* [REQUIREMENT]: Which lines of the records below contain the word "formation"? Show each one.

============

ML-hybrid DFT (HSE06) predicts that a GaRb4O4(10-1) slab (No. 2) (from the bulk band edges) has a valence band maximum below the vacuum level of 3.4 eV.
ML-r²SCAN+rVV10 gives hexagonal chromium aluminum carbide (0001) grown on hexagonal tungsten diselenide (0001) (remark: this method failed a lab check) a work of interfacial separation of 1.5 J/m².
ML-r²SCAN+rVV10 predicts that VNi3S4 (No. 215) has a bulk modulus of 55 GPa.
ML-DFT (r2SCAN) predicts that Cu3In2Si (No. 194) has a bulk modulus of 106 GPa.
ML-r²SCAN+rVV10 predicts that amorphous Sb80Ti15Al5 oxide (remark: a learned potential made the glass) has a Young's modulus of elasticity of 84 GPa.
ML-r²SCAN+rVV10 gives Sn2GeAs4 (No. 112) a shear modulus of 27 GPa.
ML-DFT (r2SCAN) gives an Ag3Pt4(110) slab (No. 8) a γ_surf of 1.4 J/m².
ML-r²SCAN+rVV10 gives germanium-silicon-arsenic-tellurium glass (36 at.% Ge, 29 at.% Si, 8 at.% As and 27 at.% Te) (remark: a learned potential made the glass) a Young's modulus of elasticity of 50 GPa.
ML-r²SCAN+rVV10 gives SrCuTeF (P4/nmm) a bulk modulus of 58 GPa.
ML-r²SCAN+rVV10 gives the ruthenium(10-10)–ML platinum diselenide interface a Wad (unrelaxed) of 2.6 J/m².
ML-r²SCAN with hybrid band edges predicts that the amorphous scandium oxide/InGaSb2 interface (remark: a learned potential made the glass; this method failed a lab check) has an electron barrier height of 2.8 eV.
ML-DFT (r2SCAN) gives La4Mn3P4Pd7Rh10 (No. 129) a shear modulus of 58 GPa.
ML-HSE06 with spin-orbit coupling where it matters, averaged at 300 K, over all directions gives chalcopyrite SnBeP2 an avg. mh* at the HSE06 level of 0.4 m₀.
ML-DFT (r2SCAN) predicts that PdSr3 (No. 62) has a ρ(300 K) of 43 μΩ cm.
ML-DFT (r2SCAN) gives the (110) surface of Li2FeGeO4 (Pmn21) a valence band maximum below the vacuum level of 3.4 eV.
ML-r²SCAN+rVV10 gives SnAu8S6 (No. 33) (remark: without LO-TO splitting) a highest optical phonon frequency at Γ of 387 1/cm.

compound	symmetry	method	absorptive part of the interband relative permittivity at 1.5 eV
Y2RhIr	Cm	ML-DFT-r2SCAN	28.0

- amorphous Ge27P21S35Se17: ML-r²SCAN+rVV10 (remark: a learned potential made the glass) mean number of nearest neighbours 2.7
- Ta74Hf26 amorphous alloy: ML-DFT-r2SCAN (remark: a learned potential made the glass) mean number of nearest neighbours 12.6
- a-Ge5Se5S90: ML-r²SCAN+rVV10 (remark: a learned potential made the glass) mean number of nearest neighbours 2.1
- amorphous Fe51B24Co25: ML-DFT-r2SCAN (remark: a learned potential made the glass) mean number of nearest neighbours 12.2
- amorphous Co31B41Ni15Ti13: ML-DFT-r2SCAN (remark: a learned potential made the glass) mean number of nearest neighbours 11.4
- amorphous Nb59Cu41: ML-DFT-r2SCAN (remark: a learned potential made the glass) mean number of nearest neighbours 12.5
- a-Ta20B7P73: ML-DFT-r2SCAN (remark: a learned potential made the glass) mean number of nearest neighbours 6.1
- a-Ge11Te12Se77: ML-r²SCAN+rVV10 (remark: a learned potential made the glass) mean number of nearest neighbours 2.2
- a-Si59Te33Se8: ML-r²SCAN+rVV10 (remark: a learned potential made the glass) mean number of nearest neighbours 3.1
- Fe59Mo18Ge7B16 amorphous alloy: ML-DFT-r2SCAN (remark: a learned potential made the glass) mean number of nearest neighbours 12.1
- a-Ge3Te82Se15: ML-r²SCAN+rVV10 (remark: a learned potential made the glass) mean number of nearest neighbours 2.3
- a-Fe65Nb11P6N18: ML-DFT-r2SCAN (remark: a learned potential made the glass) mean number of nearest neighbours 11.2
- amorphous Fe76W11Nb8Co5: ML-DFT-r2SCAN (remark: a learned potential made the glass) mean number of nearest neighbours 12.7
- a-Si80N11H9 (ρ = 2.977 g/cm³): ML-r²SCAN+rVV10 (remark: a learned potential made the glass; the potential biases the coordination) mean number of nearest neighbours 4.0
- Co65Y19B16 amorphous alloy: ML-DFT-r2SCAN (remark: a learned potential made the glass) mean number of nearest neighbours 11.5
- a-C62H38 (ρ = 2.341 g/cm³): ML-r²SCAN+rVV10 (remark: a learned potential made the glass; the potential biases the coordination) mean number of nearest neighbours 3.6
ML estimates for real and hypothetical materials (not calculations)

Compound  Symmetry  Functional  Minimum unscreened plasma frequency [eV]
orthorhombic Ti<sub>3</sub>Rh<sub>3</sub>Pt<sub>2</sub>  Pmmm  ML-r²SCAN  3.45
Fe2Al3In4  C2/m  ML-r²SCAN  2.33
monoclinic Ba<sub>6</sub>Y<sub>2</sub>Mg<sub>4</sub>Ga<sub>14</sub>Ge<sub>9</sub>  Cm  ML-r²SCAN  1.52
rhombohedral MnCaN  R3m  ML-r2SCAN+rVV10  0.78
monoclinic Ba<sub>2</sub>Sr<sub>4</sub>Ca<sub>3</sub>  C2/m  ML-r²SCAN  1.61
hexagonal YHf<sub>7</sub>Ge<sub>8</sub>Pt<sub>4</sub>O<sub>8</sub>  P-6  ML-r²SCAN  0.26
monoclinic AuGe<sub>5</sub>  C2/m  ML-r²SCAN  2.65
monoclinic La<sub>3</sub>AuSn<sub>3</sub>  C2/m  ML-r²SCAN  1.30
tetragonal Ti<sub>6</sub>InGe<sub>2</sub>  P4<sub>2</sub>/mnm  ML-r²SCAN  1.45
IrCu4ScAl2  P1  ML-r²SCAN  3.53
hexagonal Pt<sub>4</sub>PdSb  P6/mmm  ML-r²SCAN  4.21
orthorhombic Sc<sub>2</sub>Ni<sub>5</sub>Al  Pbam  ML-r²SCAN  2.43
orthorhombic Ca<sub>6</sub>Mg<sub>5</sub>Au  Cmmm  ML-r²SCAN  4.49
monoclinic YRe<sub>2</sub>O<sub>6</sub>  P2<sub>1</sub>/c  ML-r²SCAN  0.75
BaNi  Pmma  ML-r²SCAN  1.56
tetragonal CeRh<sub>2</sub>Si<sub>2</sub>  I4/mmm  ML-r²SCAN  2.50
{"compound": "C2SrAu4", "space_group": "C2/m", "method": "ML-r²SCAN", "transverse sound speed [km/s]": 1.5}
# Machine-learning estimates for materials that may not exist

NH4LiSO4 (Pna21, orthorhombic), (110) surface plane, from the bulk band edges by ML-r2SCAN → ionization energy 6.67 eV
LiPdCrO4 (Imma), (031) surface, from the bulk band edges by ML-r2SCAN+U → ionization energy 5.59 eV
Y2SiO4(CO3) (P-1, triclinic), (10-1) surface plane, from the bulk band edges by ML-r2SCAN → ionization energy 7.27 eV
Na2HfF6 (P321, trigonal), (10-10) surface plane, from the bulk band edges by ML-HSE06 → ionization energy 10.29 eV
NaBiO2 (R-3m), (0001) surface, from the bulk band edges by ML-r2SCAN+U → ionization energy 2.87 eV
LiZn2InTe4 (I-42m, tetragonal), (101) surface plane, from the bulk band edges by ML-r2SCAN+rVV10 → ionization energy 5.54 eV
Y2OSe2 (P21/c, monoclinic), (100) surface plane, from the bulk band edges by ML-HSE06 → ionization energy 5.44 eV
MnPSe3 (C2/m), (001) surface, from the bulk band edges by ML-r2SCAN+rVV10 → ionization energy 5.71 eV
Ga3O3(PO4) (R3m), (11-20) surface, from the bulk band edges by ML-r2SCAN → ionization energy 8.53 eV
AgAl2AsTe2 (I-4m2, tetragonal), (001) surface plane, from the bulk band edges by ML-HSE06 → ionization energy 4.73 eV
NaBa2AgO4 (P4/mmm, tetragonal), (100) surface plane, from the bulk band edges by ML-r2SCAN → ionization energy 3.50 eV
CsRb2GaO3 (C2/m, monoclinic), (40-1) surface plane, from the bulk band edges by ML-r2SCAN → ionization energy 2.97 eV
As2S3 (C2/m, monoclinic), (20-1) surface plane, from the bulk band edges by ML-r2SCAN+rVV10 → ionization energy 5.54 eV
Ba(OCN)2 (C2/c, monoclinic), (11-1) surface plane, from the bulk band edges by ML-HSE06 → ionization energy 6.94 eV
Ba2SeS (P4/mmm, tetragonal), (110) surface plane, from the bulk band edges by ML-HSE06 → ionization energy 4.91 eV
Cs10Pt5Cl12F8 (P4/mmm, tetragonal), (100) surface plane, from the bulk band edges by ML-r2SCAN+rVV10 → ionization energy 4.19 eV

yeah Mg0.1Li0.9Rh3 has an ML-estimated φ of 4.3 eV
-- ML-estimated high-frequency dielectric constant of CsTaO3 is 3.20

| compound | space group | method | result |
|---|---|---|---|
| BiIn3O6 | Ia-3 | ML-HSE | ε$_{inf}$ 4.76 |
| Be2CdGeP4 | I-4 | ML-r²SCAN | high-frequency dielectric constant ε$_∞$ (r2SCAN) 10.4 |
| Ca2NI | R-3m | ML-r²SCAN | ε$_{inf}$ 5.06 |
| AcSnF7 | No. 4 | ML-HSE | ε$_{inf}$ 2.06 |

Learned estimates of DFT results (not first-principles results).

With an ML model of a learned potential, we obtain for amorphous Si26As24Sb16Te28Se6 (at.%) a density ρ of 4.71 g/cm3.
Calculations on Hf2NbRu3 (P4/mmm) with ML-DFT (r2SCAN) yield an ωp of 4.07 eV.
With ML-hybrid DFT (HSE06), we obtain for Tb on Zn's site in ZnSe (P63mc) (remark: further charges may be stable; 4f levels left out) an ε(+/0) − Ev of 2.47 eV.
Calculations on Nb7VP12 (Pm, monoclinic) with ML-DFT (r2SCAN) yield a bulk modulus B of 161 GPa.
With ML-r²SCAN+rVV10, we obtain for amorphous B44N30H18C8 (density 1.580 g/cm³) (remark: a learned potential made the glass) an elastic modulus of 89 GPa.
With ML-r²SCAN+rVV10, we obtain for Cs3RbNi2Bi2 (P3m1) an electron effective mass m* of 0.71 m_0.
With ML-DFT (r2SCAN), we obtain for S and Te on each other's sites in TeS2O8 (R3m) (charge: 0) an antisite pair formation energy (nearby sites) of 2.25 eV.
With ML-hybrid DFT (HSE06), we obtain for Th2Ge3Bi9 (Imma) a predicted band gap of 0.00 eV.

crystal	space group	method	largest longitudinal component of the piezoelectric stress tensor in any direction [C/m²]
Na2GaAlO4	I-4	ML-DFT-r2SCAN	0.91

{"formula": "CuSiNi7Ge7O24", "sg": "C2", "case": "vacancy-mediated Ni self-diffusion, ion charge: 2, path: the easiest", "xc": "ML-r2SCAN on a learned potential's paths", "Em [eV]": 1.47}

============

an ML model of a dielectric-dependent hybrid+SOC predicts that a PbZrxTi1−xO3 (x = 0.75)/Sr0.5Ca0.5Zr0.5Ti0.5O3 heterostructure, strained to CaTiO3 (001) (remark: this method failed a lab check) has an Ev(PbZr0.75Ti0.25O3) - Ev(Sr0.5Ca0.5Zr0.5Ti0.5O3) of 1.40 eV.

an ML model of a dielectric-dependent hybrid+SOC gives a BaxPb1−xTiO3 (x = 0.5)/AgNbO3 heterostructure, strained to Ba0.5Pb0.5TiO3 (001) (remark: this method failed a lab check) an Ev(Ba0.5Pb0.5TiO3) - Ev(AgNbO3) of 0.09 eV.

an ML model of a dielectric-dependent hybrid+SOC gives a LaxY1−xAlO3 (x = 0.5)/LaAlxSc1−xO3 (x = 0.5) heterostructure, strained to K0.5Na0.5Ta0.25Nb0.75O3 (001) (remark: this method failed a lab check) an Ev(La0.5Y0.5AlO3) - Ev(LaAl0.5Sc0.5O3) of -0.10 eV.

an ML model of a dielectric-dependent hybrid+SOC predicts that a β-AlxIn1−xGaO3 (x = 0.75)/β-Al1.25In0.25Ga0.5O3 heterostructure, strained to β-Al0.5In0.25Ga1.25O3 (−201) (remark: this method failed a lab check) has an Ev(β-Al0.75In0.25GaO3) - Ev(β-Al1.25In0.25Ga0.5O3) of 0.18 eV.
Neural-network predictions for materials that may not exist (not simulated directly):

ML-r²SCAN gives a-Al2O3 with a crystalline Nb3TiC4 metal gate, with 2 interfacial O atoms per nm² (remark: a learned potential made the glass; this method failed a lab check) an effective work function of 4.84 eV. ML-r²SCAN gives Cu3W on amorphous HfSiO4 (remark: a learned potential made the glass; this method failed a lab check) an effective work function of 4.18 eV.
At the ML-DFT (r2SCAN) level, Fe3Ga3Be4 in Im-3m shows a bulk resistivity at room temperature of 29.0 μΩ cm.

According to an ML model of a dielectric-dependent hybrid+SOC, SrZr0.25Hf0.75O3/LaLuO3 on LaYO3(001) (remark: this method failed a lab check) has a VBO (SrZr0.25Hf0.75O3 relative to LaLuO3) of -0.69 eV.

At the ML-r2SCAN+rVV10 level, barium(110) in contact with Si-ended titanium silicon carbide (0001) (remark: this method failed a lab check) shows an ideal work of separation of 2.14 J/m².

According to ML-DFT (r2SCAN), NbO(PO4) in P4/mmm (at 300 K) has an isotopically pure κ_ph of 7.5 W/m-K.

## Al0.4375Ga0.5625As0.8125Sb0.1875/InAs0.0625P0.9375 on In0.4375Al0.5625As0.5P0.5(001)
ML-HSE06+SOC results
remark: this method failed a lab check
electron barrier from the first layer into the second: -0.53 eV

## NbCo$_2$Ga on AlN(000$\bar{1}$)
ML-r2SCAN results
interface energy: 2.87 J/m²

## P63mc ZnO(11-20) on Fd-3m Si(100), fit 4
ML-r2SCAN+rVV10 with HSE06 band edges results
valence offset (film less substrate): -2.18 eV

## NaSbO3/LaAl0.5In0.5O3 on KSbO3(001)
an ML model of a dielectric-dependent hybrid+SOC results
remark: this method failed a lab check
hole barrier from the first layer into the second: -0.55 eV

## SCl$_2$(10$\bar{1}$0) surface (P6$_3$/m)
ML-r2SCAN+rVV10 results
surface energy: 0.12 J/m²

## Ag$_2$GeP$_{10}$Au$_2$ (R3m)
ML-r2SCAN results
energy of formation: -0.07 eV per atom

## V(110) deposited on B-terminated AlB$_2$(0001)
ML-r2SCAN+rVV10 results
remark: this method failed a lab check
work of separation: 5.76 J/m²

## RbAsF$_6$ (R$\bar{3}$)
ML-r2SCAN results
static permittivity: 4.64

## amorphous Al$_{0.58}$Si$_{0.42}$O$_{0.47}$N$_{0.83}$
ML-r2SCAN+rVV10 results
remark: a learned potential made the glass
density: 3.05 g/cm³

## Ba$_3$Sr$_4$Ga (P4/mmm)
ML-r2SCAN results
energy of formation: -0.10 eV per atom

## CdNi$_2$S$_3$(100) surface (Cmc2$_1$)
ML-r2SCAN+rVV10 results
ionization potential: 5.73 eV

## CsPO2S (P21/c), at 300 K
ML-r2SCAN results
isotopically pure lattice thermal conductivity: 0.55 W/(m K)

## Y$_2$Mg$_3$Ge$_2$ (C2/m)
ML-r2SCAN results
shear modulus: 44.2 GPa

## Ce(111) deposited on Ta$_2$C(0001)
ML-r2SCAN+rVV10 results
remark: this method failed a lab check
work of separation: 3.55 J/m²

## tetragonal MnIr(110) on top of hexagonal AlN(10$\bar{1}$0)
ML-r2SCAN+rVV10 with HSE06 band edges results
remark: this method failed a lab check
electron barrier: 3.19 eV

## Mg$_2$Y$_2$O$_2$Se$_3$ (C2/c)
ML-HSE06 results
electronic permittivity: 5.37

============

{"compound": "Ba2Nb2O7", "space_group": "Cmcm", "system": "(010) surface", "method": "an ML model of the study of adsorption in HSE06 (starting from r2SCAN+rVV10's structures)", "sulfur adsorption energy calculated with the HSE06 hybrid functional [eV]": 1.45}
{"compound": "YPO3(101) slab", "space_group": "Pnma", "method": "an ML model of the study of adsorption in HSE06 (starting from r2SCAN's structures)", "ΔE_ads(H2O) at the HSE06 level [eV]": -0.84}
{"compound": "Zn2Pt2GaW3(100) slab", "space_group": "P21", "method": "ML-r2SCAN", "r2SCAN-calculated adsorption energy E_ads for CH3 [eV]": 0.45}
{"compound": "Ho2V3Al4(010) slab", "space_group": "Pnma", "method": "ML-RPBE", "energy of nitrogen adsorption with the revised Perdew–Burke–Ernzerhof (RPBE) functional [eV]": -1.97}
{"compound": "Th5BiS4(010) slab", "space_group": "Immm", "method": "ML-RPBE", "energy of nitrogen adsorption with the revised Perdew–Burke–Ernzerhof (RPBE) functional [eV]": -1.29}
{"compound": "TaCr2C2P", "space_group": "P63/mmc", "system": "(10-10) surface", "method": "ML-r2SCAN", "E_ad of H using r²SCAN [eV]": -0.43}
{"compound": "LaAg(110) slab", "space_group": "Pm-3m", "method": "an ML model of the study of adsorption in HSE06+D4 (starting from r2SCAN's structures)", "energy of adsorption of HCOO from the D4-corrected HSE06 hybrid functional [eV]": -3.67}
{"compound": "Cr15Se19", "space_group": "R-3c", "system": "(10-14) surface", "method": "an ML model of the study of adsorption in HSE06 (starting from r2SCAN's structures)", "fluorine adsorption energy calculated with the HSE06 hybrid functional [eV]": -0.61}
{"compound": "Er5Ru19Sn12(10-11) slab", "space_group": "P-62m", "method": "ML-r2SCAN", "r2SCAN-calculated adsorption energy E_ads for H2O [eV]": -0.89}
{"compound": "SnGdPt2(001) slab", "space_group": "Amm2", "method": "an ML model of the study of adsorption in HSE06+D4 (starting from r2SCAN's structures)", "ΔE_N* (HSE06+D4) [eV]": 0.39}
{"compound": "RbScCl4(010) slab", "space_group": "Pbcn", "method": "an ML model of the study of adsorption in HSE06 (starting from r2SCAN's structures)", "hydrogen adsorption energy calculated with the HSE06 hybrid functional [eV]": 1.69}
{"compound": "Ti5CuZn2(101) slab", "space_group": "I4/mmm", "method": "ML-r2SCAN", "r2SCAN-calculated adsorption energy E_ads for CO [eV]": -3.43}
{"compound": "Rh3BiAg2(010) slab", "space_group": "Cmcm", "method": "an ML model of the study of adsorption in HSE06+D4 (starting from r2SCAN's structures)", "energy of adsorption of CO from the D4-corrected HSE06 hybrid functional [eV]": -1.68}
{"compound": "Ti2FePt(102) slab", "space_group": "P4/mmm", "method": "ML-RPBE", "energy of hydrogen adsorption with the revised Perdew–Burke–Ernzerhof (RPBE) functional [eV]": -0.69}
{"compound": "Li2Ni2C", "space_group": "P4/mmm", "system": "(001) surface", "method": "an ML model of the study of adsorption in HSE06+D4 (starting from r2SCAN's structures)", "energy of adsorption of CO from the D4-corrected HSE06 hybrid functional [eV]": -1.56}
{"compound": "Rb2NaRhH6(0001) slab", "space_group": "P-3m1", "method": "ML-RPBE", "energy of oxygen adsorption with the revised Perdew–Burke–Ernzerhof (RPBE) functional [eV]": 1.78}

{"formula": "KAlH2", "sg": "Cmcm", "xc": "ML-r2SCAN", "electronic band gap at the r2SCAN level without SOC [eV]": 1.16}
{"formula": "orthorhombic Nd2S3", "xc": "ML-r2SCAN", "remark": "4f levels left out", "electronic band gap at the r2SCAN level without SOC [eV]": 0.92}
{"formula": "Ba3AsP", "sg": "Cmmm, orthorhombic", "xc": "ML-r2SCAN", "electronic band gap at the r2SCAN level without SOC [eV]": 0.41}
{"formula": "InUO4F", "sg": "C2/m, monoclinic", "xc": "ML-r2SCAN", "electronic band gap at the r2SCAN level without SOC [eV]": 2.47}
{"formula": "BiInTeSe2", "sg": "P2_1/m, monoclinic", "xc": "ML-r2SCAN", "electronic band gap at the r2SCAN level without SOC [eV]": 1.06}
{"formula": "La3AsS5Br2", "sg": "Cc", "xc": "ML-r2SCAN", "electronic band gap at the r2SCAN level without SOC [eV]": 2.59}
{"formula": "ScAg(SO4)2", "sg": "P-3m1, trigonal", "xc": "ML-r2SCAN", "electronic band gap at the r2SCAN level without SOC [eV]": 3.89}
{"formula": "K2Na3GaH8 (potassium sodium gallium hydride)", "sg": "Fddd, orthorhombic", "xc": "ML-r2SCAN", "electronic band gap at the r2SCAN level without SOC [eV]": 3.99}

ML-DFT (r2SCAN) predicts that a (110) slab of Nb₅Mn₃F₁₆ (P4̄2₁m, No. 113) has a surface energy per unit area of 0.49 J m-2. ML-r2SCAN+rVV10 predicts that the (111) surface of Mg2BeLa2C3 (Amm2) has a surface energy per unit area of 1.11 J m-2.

============

* [OUTPUT BELOW]:
With ML-DFT (r2SCAN), we obtain for S and Te on each other's sites in TeS2O8 (R3m) (charge: 0) an antisite pair formation energy (nearby sites) of 2.25 eV.
energy of formation: -0.07 eV per atom
energy of formation: -0.10 eV per atom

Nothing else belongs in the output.